■ About this task ■
Going from the top of the data below, give again each line through the one containing "When an ordered", both ends kept.

----- Data to examine

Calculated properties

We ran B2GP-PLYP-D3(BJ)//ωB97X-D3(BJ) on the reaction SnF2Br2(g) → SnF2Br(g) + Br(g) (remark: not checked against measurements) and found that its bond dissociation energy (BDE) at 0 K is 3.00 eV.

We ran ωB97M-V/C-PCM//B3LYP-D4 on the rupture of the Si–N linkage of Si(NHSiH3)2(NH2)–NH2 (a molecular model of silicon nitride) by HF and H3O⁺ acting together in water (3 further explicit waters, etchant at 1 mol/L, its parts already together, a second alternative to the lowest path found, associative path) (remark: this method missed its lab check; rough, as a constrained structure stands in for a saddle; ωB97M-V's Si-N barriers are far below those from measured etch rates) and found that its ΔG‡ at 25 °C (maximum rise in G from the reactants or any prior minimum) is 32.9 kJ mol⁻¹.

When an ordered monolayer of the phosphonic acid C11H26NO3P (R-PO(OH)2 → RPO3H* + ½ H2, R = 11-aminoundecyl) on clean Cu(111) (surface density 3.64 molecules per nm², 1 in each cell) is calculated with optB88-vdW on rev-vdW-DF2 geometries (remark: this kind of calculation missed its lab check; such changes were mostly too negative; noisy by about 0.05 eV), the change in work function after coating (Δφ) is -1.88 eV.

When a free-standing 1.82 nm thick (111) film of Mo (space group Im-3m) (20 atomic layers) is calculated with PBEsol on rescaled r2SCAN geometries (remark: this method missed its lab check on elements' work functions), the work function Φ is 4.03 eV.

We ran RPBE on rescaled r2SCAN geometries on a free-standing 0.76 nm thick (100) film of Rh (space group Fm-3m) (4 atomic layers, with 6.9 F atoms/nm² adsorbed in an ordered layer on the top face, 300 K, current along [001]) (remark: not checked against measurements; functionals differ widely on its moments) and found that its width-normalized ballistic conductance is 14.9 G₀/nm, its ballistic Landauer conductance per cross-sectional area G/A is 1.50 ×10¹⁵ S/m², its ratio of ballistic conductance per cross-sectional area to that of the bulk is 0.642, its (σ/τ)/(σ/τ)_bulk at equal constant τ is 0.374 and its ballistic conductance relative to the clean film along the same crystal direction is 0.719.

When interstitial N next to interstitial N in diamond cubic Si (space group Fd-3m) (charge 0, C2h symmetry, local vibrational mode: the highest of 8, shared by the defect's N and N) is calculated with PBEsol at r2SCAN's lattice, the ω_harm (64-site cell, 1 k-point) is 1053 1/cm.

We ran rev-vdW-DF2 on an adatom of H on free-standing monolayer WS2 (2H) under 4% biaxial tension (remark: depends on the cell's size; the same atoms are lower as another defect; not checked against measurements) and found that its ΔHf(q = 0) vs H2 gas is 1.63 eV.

----------

■ Exercise answer ■
Calculated properties

We ran B2GP-PLYP-D3(BJ)//ωB97X-D3(BJ) on the reaction SnF2Br2(g) → SnF2Br(g) + Br(g) (remark: not checked against measurements) and found that its bond dissociation energy (BDE) at 0 K is 3.00 eV.

We ran ωB97M-V/C-PCM//B3LYP-D4 on the rupture of the Si–N linkage of Si(NHSiH3)2(NH2)–NH2 (a molecular model of silicon nitride) by HF and H3O⁺ acting together in water (3 further explicit waters, etchant at 1 mol/L, its parts already together, a second alternative to the lowest path found, associative path) (remark: this method missed its lab check; rough, as a constrained structure stands in for a saddle; ωB97M-V's Si-N barriers are far below those from measured etch rates) and found that its ΔG‡ at 25 °C (maximum rise in G from the reactants or any prior minimum) is 32.9 kJ mol⁻¹.

When an ordered monolayer of the phosphonic acid C11H26NO3P (R-PO(OH)2 → RPO3H* + ½ H2, R = 11-aminoundecyl) on clean Cu(111) (surface density 3.64 molecules per nm², 1 in each cell) is calculated with optB88-vdW on rev-vdW-DF2 geometries (remark: this kind of calculation missed its lab check; such changes were mostly too negative; noisy by about 0.05 eV), the change in work function after coating (Δφ) is -1.88 eV.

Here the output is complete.